▸ **Exercise details**:
Transcribe the data below verbatim from the line with "zinc-blende CuCl, #216, revPBE, -, TO" to the line with "tetragonal BaWO4, -, revPBE+D3, the". Include both of those lines.

▸ **Records drawn from a dataset**:
>>>>
Calculated properties

Formula, Space group, Functional, Remark, Result, experiment
CsCl-type TlBr, Pm-3m, AM05, -, TO phonon wavenumber at the Brillouin zone centre 22.9 cm-1, zone-centre TO phonon = 43 cm⁻¹ (table mostly at 300 K)
cubic SrF2, Fm-3m, rev-vdW-DF2, -, TO phonon wavenumber at the Brillouin zone centre 214 cm-1, "zone-centre TO phonon = 217 cm⁻¹ (fluorite, infrared-active F1u mode)"
fluorite CdF2, Fm-3m, r2SCAN+D4, -, TO phonon wavenumber at the Brillouin zone centre 229 cm-1, "zone-centre TO phonon = 202 cm⁻¹ (fluorite, infrared-active F1u mode)"
chalcopyrite CuGaS2, -, GGA-PBEsol, the highest polar mode's, TO phonon wavenumber at the Brillouin zone centre 356 cm-1, -
zinc-blende AlN, -, r2SCAN-L, -, TO phonon wavenumber at the Brillouin zone centre 662 cm-1, zone-centre TO phonon = 655 cm⁻¹ (zincblende)
LiH, Fm-3m, GGA-PBEsol, -, TO phonon wavenumber at the Brillouin zone centre 621 cm-1, zone-centre TO phonon = 583.97 cm⁻¹
Cs2HfF6, #164, HSE, the highest polar mode's, TO phonon wavenumber at the Brillouin zone centre 465 cm-1, -
kyawthuite (BiSbO4), C2/c, HSE06+D3, the highest polar mode's, TO phonon wavenumber at the Brillouin zone centre 734 cm-1, -
perovskite RbCoF3, -, vdW-DF2, the highest polar mode's, TO phonon wavenumber at the Brillouin zone centre 339 cm-1, -
cubic spinel ZnGa2O4, -, PBE0, the highest polar mode's, TO phonon wavenumber at the Brillouin zone centre 557 cm-1, -
anti-ReO3 Cu3N, -, AM05, the highest polar mode's, TO phonon wavenumber at the Brillouin zone centre 671 cm-1, -
B1 LiF, -, vdW-DF3-opt2, -, TO phonon wavenumber at the Brillouin zone centre 305 cm-1, "zone-centre TO phonon = 305 cm⁻¹ (rock-salt, far-IR reflectance)"
double perovskite Ba2MgWO6, -, DFT-LDA, the highest polar mode's, TO phonon wavenumber at the Brillouin zone centre 616 cm-1, -
cubic ZnSe, -, r2SCAN+D3, -, TO phonon wavenumber at the Brillouin zone centre 210 cm-1, "zone-centre TO phonon = 209 cm⁻¹ (zincblende, 298 K)"
CdSiP2 chalcopyrite, -, DFT-LDA, the highest polar mode's, TO phonon wavenumber at the Brillouin zone centre 482 cm-1, -
zinc-blende CuCl, #216, revPBE, -, TO phonon wavenumber at the Brillouin zone centre 108 cm-1, zone-centre TO phonon = 165 cm⁻¹ (γ)
ZnAl2O4 spinel, Fd-3m, PBE+D3, the highest polar mode's, TO phonon wavenumber at the Brillouin zone centre 641 cm-1, -
diamond-cubic Ge, #227, LAK, -, TO phonon wavenumber at the Brillouin zone centre 298 cm-1; zone-center LO phonon frequency 298 cm-1, "zone-centre TO phonon = 303 cm⁻¹ (300 K), zone-centre LO phonon = 9.02 THz (diamond)"
Aurivillius-phase SrBi2Nb2O9, #36, BLYP, the highest polar mode's, TO phonon wavenumber at the Brillouin zone centre 818 cm-1, -
tetragonal BiOCl, #129, r2SCAN+D3, the highest polar mode's, TO phonon wavenumber at the Brillouin zone centre 488 cm-1, -
xenotime ErPO4, -, PBE0, the highest polar mode's, TO phonon wavenumber at the Brillouin zone centre 1079 cm-1, -
tetragonal Na3SbS4, -, r²SCAN, the highest polar mode's, TO phonon wavenumber at the Brillouin zone centre 392 cm-1, -
tetragonal BaWO4, -, revPBE+D3, the highest polar mode's, TO phonon wavenumber at the Brillouin zone centre 788 cm-1, -
rock-salt LiBr, Fm-3m, GGA-PBE, -, TO phonon wavenumber at the Brillouin zone centre 141 cm-1, zone-centre TO phonon = 170.9 cm⁻¹ (300 K)
CsCl-type CsI, #221, AM05, -, TO phonon wavenumber at the Brillouin zone centre 46.2 cm-1, zone-centre TO phonon = 63.71 cm⁻¹
cubic TlI, -, r2SCAN0, -, TO phonon wavenumber at the Brillouin zone centre 24.4 cm-1, "zone-centre TO phonon = 53 cm⁻¹ (CsCl type, infrared absorption)"
ferroelectric NaNO2, -, r2SCAN+D4, the highest polar mode's, TO phonon wavenumber at the Brillouin zone centre 1369 cm-1, -
rock-salt CaO, -, revTPSS, -, TO phonon wavenumber at the Brillouin zone centre 277 cm-1, "zone-centre TO phonon = 286 cm⁻¹ (cubic, infrared reflectance)"
ilmenite NiTiO3, #148, HSE, the highest polar mode's, TO phonon wavenumber at the Brillouin zone centre 704 cm-1, -
hexagonal CdS, -, DFT-LDA, the highest polar mode's, TO phonon wavenumber at the Brillouin zone centre 248 cm-1, "zone-centre TO phonon = 235 cm⁻¹ (wurtzite, E1 (E perpendicular to c))"
gamma-CuI, -, rVV10, -, TO phonon wavenumber at the Brillouin zone centre 124 cm-1, zone-centre TO phonon = 16.5 meV
cubic SrTiO3, #221, r2SCAN0, the highest polar mode's, TO phonon wavenumber at the Brillouin zone centre 552 cm-1, -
<<<<
▸ **Task answer**:
zinc-blende CuCl, #216, revPBE, -, TO phonon wavenumber at the Brillouin zone centre 108 cm-1, zone-centre TO phonon = 165 cm⁻¹ (γ)
ZnAl2O4 spinel, Fd-3m, PBE+D3, the highest polar mode's, TO phonon wavenumber at the Brillouin zone centre 641 cm-1, -
diamond-cubic Ge, #227, LAK, -, TO phonon wavenumber at the Brillouin zone centre 298 cm-1; zone-center LO phonon frequency 298 cm-1, "zone-centre TO phonon = 303 cm⁻¹ (300 K), zone-centre LO phonon = 9.02 THz (diamond)"
Aurivillius-phase SrBi2Nb2O9, #36, BLYP, the highest polar mode's, TO phonon wavenumber at the Brillouin zone centre 818 cm-1, -
tetragonal BiOCl, #129, r2SCAN+D3, the highest polar mode's, TO phonon wavenumber at the Brillouin zone centre 488 cm-1, -
xenotime ErPO4, -, PBE0, the highest polar mode's, TO phonon wavenumber at the Brillouin zone centre 1079 cm-1, -
tetragonal Na3SbS4, -, r²SCAN, the highest polar mode's, TO phonon wavenumber at the Brillouin zone centre 392 cm-1, -
tetragonal BaWO4, -, revPBE+D3, the highest polar mode's, TO phonon wavenumber at the Brillouin zone centre 788 cm-1, -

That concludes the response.